◆ **Task requirements**:
Exactly as written, retype all of the records that come next.

━━━ Records ━━━

Simulation summary

trigonal ordered Cd0.5Zn0.5Te in P3m1, Ag_{Zn} center, 1 in 9 by DFT-r2SCAN -> substitution energy 1.3 eV
RbLi2SbBr6 in R-3, Pb substituting for Sb, 1 in 4 by MACE-MPA-0 (machine-learned potential) -> substitution energy -0.4 eV
orthorhombic Pd5PtGeSi2 in Amm2, Cd_{Pd} center (site 3 of 3), 1 in 20 by PET-OMat-S (machine-learned potential) -> substitution energy 1.0 eV
rhombohedral AlGaIn2As4 in R3m, Ge_{Al} center, 1 in 4 by DFT (LDA) (remark: doubtful: it includes the strain energy of another functional's geometry) -> substitution energy 1.4 eV
triclinic ordered InAs0.5Sb0.5 in P1, Sn_{Sb} center (site 1 of 2), 1 in 8 by DFT-PBEsol -> substitution energy 0.8 eV
alpha-Li2O, Hf_{Li} center, 1 in 32 by DFT-r2SCAN (remark: doubtful: it includes the strain energy of another functional's geometry) -> substitution energy 6.8 eV
hexagonal ordered CaMg0.5Zn1.5 in P63/mmc, Cd_{Mg} center, 1 in 6 by DFT-HSE06 -> substitution energy -0.4 eV
monoclinic Mo3VGe5Si3 in Pm, Al_{Ge} center (site 1 of 5), 1 in 10 by DFT-r2SCAN -> substitution energy 0.1 eV
Sc3ZnO in P63/m, N substituting for O, 1 in 6 by DFT-HSE06 (remark: doubtful) -> substitution energy 1.9 eV
tetragonal Al3Ru4Ti in I4/mmm, Pt_{Ru} center, 1 in 16 by SevenNet-l3i5 (machine-learned potential) -> substitution energy -1.0 eV
cubic CuF3 in Im-3, Cd_{Cu} center, 1 in 8 by DFT-PBEsol -> substitution energy -0.9 eV
monoclinic Mo2Ta2SSe7 in Pm, Te_{Se} center (site 4 of 7), 1 in 14 by PET-MAD-S 1.6 (machine-learned potential) (remark: doubtful: it includes the strain energy of another functional's geometry) -> substitution energy 0.8 eV
rhombohedral Be2SrK2F8 in R-3m, Al_{Be} center, 1 in 8 by r2SCAN+rVV10 -> substitution energy 3.6 eV
trigonal Zn3AuRhIrZr3 in P3, Li_{Zn} center, 1 in 9 by DFT-PBEsol -> substitution energy 0.5 eV
trigonal ordered In0.75Al0.25N in P3m1, Pb_{In} center (site 1 of 6), 1 in 18 by PET-OMat-S (machine-learned potential) -> substitution energy 1.8 eV
CoCl3 in C2/m, Ir substituting for Co, 1 in 8 by DFT-PBEsol (remark: doubtful: it includes the strain energy of another functional's geometry) -> substitution energy 0.6 eV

━━━

◆ **Task response**:
Simulation summary

trigonal ordered Cd0.5Zn0.5Te in P3m1, Ag_{Zn} center, 1 in 9 by DFT-r2SCAN -> substitution energy 1.3 eV
RbLi2SbBr6 in R-3, Pb substituting for Sb, 1 in 4 by MACE-MPA-0 (machine-learned potential) -> substitution energy -0.4 eV
orthorhombic Pd5PtGeSi2 in Amm2, Cd_{Pd} center (site 3 of 3), 1 in 20 by PET-OMat-S (machine-learned potential) -> substitution energy 1.0 eV
rhombohedral AlGaIn2As4 in R3m, Ge_{Al} center, 1 in 4 by DFT (LDA) (remark: doubtful: it includes the strain energy of another functional's geometry) -> substitution energy 1.4 eV
triclinic ordered InAs0.5Sb0.5 in P1, Sn_{Sb} center (site 1 of 2), 1 in 8 by DFT-PBEsol -> substitution energy 0.8 eV
alpha-Li2O, Hf_{Li} center, 1 in 32 by DFT-r2SCAN (remark: doubtful: it includes the strain energy of another functional's geometry) -> substitution energy 6.8 eV
hexagonal ordered CaMg0.5Zn1.5 in P63/mmc, Cd_{Mg} center, 1 in 6 by DFT-HSE06 -> substitution energy -0.4 eV
monoclinic Mo3VGe5Si3 in Pm, Al_{Ge} center (site 1 of 5), 1 in 10 by DFT-r2SCAN -> substitution energy 0.1 eV
Sc3ZnO in P63/m, N substituting for O, 1 in 6 by DFT-HSE06 (remark: doubtful) -> substitution energy 1.9 eV
tetragonal Al3Ru4Ti in I4/mmm, Pt_{Ru} center, 1 in 16 by SevenNet-l3i5 (machine-learned potential) -> substitution energy -1.0 eV
cubic CuF3 in Im-3, Cd_{Cu} center, 1 in 8 by DFT-PBEsol -> substitution energy -0.9 eV
monoclinic Mo2Ta2SSe7 in Pm, Te_{Se} center (site 4 of 7), 1 in 14 by PET-MAD-S 1.6 (machine-learned potential) (remark: doubtful: it includes the strain energy of another functional's geometry) -> substitution energy 0.8 eV
rhombohedral Be2SrK2F8 in R-3m, Al_{Be} center, 1 in 8 by r2SCAN+rVV10 -> substitution energy 3.6 eV
trigonal Zn3AuRhIrZr3 in P3, Li_{Zn} center, 1 in 9 by DFT-PBEsol -> substitution energy 0.5 eV
trigonal ordered In0.75Al0.25N in P3m1, Pb_{In} center (site 1 of 6), 1 in 18 by PET-OMat-S (machine-learned potential) -> substitution energy 1.8 eV
CoCl3 in C2/m, Ir substituting for Co, 1 in 8 by DFT-PBEsol (remark: doubtful: it includes the strain energy of another functional's geometry) -> substitution energy 0.6 eV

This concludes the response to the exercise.